Which lines below fall between the one containing "In 2.67 7.832 17.378" and the one containing "S 4.322 0.662 19.684"? Repeat them exactly, counting both of those lines, and add nothing else.

╭─ GIVEN INFORMATION

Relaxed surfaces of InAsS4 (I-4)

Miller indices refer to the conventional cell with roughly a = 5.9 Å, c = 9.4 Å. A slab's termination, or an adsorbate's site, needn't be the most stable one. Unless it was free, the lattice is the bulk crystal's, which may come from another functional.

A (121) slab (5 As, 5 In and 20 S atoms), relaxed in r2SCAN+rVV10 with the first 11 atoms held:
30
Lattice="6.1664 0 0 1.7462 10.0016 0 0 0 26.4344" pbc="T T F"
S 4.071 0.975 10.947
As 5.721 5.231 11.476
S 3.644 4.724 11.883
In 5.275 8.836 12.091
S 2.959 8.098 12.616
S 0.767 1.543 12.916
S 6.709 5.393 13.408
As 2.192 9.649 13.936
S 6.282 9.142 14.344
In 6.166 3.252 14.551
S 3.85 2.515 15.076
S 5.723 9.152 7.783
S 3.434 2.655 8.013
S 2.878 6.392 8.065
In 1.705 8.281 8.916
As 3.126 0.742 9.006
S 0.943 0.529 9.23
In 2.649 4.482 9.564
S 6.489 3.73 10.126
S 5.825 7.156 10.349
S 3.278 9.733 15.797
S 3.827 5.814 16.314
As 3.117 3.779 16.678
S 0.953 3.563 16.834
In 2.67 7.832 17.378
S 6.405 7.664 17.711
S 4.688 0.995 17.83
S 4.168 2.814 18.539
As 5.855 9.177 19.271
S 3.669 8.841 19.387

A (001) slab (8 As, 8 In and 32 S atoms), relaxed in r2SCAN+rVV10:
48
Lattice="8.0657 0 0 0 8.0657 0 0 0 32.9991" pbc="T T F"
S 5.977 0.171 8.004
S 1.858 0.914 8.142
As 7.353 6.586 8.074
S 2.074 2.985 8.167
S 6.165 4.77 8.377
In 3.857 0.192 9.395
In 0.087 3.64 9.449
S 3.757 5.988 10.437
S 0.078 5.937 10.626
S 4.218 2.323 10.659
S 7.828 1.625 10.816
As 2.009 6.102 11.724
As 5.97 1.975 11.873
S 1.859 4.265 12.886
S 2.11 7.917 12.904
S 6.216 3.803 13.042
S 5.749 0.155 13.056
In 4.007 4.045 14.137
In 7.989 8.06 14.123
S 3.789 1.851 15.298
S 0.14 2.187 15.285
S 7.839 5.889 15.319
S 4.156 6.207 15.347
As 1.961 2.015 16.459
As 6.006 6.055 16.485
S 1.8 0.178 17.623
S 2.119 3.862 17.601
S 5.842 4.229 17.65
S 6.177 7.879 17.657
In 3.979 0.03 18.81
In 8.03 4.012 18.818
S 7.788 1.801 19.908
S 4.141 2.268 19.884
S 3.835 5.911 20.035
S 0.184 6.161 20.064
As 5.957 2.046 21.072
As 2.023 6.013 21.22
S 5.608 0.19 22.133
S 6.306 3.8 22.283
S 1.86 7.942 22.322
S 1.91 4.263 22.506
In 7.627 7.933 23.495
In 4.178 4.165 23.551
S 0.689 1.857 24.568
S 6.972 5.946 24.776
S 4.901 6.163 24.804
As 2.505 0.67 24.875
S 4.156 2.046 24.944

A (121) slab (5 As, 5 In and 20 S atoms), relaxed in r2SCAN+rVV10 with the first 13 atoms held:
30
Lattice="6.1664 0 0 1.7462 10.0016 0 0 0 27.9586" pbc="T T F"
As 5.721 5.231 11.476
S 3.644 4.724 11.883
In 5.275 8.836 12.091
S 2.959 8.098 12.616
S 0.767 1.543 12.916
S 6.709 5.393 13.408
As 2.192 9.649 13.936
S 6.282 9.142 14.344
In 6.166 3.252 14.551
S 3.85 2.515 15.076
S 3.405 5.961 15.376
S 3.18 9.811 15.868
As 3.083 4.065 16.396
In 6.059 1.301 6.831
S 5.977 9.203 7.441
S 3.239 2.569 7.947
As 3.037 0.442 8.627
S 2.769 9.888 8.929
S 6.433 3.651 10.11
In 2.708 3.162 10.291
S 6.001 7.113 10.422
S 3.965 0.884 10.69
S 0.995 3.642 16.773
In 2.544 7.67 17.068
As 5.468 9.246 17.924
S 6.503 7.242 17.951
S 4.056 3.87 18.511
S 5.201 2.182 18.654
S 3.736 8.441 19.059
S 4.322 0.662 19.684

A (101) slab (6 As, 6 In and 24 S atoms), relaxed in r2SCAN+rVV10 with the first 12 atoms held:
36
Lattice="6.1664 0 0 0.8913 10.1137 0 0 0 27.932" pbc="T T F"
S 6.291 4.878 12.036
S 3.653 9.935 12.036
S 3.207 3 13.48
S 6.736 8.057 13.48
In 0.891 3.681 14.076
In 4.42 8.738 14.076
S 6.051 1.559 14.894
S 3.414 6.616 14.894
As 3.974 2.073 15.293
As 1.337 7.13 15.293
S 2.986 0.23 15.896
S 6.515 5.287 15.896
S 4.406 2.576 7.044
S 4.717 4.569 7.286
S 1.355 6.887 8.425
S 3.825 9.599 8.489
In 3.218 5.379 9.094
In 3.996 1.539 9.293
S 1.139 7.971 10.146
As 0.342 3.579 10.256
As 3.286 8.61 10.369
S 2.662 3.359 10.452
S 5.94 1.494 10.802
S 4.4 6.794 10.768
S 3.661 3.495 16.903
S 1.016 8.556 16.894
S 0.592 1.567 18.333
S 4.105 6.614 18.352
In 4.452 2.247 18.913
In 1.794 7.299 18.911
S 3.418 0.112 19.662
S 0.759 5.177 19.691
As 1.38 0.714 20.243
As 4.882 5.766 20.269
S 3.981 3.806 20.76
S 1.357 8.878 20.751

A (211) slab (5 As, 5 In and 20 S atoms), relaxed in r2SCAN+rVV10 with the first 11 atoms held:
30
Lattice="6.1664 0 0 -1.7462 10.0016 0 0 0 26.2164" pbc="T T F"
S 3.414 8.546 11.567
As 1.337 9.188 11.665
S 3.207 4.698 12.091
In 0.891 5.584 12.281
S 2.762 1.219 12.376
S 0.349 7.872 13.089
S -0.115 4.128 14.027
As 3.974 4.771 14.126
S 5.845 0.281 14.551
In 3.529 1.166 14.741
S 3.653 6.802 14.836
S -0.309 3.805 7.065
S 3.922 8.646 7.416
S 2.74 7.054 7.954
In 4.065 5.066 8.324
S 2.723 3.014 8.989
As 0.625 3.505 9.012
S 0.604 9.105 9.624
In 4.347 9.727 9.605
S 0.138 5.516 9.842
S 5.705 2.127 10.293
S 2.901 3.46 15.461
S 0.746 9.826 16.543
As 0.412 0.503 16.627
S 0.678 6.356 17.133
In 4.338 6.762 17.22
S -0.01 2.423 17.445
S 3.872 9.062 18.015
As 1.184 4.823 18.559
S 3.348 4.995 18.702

╰─

» EXERCISE RESULT:
In 2.67 7.832 17.378
S 6.405 7.664 17.711
S 4.688 0.995 17.83
S 4.168 2.814 18.539
As 5.855 9.177 19.271
S 3.669 8.841 19.387

A (001) slab (8 As, 8 In and 32 S atoms), relaxed in r2SCAN+rVV10:
48
Lattice="8.0657 0 0 0 8.0657 0 0 0 32.9991" pbc="T T F"
S 5.977 0.171 8.004
S 1.858 0.914 8.142
As 7.353 6.586 8.074
S 2.074 2.985 8.167
S 6.165 4.77 8.377
In 3.857 0.192 9.395
In 0.087 3.64 9.449
S 3.757 5.988 10.437
S 0.078 5.937 10.626
S 4.218 2.323 10.659
S 7.828 1.625 10.816
As 2.009 6.102 11.724
As 5.97 1.975 11.873
S 1.859 4.265 12.886
S 2.11 7.917 12.904
S 6.216 3.803 13.042
S 5.749 0.155 13.056
In 4.007 4.045 14.137
In 7.989 8.06 14.123
S 3.789 1.851 15.298
S 0.14 2.187 15.285
S 7.839 5.889 15.319
S 4.156 6.207 15.347
As 1.961 2.015 16.459
As 6.006 6.055 16.485
S 1.8 0.178 17.623
S 2.119 3.862 17.601
S 5.842 4.229 17.65
S 6.177 7.879 17.657
In 3.979 0.03 18.81
In 8.03 4.012 18.818
S 7.788 1.801 19.908
S 4.141 2.268 19.884
S 3.835 5.911 20.035
S 0.184 6.161 20.064
As 5.957 2.046 21.072
As 2.023 6.013 21.22
S 5.608 0.19 22.133
S 6.306 3.8 22.283
S 1.86 7.942 22.322
S 1.91 4.263 22.506
In 7.627 7.933 23.495
In 4.178 4.165 23.551
S 0.689 1.857 24.568
S 6.972 5.946 24.776
S 4.901 6.163 24.804
As 2.505 0.67 24.875
S 4.156 2.046 24.944

A (121) slab (5 As, 5 In and 20 S atoms), relaxed in r2SCAN+rVV10 with the first 13 atoms held:
30
Lattice="6.1664 0 0 1.7462 10.0016 0 0 0 27.9586" pbc="T T F"
As 5.721 5.231 11.476
S 3.644 4.724 11.883
In 5.275 8.836 12.091
S 2.959 8.098 12.616
S 0.767 1.543 12.916
S 6.709 5.393 13.408
As 2.192 9.649 13.936
S 6.282 9.142 14.344
In 6.166 3.252 14.551
S 3.85 2.515 15.076
S 3.405 5.961 15.376
S 3.18 9.811 15.868
As 3.083 4.065 16.396
In 6.059 1.301 6.831
S 5.977 9.203 7.441
S 3.239 2.569 7.947
As 3.037 0.442 8.627
S 2.769 9.888 8.929
S 6.433 3.651 10.11
In 2.708 3.162 10.291
S 6.001 7.113 10.422
S 3.965 0.884 10.69
S 0.995 3.642 16.773
In 2.544 7.67 17.068
As 5.468 9.246 17.924
S 6.503 7.242 17.951
S 4.056 3.87 18.511
S 5.201 2.182 18.654
S 3.736 8.441 19.059
S 4.322 0.662 19.684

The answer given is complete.